WORK ITEM:
When counting, include every line of the data that holds "Torr", then state the total alone.

Stored records
((

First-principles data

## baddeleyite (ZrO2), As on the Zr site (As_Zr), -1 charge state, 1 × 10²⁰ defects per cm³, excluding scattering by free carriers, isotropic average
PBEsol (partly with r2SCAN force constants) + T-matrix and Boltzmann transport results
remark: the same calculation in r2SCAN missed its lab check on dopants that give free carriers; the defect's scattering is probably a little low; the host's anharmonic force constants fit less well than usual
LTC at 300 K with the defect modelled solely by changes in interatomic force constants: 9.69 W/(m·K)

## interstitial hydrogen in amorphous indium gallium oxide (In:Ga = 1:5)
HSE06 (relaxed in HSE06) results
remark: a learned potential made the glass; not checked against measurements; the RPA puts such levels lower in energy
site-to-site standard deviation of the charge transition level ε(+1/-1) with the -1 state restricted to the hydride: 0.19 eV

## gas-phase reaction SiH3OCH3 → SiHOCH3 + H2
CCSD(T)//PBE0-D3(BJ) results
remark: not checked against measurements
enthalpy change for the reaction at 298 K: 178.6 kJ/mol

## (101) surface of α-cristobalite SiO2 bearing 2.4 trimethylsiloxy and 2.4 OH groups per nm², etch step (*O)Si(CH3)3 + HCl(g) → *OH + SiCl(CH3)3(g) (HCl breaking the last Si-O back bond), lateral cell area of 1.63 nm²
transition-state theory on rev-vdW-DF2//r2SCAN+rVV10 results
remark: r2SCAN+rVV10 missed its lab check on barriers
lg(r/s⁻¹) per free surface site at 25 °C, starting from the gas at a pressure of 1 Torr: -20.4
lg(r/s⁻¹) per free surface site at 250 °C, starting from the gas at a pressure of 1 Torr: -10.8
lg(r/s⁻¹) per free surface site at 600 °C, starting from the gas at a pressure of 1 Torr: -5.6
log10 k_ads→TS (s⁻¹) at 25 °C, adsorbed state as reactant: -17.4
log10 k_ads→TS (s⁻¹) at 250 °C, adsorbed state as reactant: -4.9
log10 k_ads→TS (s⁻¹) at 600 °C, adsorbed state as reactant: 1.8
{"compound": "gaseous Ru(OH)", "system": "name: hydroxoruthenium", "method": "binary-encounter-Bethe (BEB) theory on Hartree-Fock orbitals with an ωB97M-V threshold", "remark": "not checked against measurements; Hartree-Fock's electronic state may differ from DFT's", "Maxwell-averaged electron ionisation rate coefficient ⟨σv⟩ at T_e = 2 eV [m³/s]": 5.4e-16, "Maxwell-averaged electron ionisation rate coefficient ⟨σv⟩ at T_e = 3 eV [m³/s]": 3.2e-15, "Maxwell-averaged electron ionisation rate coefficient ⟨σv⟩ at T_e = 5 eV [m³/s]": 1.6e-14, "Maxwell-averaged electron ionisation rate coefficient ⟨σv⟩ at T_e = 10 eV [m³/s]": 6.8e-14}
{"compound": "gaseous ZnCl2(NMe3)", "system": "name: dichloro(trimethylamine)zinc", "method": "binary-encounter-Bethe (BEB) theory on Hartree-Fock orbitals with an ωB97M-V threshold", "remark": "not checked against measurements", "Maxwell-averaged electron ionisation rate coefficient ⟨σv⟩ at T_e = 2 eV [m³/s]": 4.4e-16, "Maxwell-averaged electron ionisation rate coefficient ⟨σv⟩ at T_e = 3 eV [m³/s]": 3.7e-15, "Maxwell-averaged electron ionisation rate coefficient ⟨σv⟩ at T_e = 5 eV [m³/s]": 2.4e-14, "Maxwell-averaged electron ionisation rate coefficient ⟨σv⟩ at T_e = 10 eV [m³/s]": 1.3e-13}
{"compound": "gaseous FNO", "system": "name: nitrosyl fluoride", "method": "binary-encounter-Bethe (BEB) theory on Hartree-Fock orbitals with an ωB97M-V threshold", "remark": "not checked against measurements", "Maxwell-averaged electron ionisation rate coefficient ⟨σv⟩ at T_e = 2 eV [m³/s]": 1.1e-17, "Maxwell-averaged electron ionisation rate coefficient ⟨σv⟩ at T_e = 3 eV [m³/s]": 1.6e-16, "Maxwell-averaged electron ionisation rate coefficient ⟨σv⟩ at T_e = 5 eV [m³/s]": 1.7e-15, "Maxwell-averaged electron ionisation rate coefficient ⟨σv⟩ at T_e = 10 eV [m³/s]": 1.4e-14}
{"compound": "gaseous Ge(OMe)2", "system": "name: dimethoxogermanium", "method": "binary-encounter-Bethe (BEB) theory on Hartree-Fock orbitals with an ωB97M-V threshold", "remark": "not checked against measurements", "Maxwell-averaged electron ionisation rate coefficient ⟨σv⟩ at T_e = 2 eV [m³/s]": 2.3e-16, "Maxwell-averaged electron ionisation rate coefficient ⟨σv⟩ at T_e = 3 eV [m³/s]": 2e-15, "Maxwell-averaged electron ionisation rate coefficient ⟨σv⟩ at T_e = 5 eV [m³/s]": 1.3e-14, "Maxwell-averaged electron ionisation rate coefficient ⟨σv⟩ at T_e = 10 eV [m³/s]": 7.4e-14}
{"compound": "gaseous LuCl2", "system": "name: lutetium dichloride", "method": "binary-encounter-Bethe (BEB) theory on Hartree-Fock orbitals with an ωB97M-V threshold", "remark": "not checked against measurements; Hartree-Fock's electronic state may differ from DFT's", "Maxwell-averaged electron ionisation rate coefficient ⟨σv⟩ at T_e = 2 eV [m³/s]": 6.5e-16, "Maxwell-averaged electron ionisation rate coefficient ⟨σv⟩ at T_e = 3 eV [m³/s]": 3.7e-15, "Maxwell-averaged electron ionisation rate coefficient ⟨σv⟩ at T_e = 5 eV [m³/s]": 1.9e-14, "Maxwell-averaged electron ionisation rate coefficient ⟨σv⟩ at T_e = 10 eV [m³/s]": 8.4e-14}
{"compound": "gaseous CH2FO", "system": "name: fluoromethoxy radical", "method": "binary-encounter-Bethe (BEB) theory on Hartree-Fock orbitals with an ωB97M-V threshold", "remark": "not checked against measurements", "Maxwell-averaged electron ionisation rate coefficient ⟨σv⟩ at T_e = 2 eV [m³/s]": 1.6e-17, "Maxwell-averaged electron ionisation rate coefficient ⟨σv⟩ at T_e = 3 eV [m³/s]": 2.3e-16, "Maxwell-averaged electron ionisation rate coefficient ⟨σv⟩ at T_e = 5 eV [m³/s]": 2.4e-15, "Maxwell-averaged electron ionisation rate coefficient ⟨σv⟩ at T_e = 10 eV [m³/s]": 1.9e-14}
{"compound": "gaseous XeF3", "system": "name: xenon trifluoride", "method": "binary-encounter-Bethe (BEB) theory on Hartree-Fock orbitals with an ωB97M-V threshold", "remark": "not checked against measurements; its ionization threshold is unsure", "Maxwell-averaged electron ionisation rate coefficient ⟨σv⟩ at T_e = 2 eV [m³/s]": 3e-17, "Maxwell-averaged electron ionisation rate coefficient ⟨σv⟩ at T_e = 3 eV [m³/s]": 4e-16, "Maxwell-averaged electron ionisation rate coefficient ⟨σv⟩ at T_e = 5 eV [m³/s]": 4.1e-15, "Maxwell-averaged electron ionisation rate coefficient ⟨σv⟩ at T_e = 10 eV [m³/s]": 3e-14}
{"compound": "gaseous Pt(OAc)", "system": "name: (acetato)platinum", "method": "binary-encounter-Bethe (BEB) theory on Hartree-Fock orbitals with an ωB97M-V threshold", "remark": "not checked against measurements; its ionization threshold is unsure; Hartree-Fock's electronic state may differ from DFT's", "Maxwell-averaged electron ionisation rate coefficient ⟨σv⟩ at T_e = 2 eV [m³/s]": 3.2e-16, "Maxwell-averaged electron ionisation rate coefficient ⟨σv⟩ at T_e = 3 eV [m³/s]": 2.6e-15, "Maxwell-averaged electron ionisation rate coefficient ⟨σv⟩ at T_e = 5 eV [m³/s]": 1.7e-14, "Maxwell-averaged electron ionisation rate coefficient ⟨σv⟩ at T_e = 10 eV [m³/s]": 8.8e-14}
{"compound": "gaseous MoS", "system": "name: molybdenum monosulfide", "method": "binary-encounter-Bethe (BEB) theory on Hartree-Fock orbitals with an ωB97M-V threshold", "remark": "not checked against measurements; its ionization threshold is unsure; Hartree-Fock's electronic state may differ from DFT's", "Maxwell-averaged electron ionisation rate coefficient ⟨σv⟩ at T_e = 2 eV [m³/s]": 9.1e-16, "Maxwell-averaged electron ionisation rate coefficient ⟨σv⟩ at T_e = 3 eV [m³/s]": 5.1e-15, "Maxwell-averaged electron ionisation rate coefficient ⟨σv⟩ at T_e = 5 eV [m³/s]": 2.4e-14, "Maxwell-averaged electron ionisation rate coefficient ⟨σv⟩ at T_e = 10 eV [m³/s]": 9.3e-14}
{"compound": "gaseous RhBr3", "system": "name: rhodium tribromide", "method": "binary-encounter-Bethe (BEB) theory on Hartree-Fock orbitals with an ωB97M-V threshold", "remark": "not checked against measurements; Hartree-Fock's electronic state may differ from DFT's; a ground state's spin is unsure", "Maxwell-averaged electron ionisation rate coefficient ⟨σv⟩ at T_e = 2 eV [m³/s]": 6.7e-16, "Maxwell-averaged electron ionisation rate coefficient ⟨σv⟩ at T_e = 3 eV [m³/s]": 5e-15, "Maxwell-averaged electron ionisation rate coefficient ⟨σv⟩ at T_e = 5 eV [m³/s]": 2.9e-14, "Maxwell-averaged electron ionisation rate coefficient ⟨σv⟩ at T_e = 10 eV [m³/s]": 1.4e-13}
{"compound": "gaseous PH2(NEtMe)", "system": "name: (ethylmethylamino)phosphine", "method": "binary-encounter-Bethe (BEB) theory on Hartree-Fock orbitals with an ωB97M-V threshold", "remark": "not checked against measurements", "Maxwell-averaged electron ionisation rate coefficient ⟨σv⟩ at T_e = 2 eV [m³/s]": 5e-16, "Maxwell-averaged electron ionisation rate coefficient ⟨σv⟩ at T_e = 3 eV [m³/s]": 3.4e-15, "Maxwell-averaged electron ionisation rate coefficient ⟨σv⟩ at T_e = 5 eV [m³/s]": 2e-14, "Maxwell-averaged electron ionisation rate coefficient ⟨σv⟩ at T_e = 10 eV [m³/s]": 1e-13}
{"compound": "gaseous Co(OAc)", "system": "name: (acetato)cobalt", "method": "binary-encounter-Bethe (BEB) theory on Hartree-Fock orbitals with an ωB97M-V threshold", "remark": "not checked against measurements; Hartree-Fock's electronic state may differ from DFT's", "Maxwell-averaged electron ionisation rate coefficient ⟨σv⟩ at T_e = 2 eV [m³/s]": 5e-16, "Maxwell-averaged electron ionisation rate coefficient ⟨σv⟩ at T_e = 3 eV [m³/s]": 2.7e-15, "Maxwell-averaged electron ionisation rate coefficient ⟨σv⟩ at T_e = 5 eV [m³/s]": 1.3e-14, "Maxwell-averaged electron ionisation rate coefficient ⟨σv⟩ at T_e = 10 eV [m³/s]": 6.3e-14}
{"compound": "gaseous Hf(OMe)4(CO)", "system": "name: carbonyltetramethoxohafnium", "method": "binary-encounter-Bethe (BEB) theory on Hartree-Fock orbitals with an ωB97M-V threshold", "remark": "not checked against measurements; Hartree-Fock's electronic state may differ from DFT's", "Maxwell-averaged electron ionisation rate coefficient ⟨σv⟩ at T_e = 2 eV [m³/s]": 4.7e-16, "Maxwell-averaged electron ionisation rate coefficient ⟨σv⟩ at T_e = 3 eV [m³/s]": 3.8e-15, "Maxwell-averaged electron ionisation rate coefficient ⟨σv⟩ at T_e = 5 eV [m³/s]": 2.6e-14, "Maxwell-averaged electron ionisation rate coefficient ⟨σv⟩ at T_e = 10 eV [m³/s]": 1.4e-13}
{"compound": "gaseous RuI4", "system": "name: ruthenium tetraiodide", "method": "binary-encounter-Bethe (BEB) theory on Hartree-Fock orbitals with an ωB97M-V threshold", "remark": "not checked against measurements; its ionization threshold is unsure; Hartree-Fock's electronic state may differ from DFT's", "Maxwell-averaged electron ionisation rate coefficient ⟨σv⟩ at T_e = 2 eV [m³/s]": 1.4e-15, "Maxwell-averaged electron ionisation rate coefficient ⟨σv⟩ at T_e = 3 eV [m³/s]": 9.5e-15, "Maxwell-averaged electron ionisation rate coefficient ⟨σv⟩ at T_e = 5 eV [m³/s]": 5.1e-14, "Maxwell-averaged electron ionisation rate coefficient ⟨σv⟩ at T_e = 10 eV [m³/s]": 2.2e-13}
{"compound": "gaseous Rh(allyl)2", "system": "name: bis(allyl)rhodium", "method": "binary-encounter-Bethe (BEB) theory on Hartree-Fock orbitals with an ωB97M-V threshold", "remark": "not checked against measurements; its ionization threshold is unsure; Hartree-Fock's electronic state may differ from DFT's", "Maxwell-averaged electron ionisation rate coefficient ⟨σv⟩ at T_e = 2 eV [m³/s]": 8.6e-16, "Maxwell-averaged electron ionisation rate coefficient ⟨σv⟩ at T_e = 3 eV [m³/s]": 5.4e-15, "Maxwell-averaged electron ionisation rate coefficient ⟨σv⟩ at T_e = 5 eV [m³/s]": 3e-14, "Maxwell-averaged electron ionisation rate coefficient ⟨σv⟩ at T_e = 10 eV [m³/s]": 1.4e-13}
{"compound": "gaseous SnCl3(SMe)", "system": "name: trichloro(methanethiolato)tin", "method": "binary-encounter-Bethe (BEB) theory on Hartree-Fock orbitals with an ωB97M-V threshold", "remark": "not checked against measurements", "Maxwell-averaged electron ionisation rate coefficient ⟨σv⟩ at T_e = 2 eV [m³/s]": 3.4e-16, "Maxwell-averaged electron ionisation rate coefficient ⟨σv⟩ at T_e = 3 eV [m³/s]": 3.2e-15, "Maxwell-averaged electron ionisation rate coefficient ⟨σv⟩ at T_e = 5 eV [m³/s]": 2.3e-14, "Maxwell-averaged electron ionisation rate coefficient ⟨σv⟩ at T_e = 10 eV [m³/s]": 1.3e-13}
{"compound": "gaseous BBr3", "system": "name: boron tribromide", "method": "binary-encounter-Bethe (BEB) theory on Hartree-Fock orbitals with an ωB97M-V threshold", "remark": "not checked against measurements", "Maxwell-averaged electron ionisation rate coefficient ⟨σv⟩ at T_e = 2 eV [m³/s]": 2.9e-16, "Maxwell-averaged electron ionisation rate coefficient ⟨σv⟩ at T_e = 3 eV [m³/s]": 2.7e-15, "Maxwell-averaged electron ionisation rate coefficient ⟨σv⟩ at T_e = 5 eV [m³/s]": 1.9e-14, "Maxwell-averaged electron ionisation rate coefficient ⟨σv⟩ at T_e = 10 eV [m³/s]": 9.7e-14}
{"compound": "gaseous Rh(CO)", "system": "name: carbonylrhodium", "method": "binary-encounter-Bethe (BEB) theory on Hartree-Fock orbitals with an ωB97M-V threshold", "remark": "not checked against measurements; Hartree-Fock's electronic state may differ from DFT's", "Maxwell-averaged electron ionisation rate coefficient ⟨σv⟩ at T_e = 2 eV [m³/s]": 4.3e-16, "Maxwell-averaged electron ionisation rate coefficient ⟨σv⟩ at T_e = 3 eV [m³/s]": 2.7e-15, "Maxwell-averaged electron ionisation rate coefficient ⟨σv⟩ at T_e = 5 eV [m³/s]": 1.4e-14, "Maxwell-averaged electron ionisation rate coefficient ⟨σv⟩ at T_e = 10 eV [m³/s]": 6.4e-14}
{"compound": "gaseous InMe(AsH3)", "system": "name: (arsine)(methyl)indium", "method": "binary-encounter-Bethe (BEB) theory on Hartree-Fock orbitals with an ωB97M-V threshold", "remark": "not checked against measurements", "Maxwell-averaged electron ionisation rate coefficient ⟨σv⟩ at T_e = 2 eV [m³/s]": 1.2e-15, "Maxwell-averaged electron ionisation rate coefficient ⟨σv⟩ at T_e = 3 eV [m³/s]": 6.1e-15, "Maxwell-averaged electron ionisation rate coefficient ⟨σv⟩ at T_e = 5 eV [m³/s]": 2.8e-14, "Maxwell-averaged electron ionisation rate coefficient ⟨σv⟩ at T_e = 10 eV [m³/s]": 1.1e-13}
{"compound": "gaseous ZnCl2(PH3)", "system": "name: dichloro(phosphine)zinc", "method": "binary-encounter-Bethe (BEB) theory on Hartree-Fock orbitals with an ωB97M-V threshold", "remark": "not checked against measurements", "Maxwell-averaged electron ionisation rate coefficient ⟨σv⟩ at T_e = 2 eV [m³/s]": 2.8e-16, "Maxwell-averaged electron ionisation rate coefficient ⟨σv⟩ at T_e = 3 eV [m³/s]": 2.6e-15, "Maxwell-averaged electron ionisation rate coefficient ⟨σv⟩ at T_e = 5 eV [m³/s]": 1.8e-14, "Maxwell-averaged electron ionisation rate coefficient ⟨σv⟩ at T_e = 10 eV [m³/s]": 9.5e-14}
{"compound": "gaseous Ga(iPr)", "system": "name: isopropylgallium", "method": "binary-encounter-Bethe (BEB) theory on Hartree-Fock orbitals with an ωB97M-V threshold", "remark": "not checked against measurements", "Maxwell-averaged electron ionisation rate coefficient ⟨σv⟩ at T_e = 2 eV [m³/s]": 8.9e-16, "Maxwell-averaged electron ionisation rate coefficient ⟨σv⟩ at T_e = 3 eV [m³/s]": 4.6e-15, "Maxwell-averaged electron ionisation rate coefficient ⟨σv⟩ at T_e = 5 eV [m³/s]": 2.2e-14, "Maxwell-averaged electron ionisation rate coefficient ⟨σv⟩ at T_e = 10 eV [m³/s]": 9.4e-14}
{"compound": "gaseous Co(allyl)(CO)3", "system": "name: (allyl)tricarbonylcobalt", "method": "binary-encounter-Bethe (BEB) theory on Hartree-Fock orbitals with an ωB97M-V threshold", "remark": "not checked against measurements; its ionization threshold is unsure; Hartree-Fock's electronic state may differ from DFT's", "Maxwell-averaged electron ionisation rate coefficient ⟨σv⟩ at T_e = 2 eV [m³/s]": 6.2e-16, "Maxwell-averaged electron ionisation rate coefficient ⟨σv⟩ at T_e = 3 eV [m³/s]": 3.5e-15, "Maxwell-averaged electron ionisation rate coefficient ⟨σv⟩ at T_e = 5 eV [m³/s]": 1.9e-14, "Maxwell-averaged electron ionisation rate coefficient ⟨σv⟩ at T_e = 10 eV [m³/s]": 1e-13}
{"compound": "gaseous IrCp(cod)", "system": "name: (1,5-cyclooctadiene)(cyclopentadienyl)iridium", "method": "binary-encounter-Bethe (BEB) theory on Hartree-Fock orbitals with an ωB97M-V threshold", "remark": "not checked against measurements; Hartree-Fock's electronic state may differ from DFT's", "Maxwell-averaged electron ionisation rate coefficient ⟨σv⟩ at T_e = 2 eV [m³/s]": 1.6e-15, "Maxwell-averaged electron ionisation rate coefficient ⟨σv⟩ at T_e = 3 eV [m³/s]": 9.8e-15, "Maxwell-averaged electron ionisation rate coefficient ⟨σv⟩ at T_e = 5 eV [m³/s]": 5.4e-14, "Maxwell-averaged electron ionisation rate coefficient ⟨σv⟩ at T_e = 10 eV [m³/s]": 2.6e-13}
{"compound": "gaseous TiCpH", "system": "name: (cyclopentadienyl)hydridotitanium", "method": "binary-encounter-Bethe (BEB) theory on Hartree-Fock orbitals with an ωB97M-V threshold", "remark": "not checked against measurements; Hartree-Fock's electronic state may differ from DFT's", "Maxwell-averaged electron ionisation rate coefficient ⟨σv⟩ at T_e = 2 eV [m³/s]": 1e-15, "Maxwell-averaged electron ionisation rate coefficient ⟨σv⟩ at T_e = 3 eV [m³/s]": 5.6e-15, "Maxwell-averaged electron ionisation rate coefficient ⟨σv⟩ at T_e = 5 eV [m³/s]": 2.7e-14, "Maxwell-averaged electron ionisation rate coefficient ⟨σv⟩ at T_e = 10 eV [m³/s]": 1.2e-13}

))

EXERCISE RESULT:
3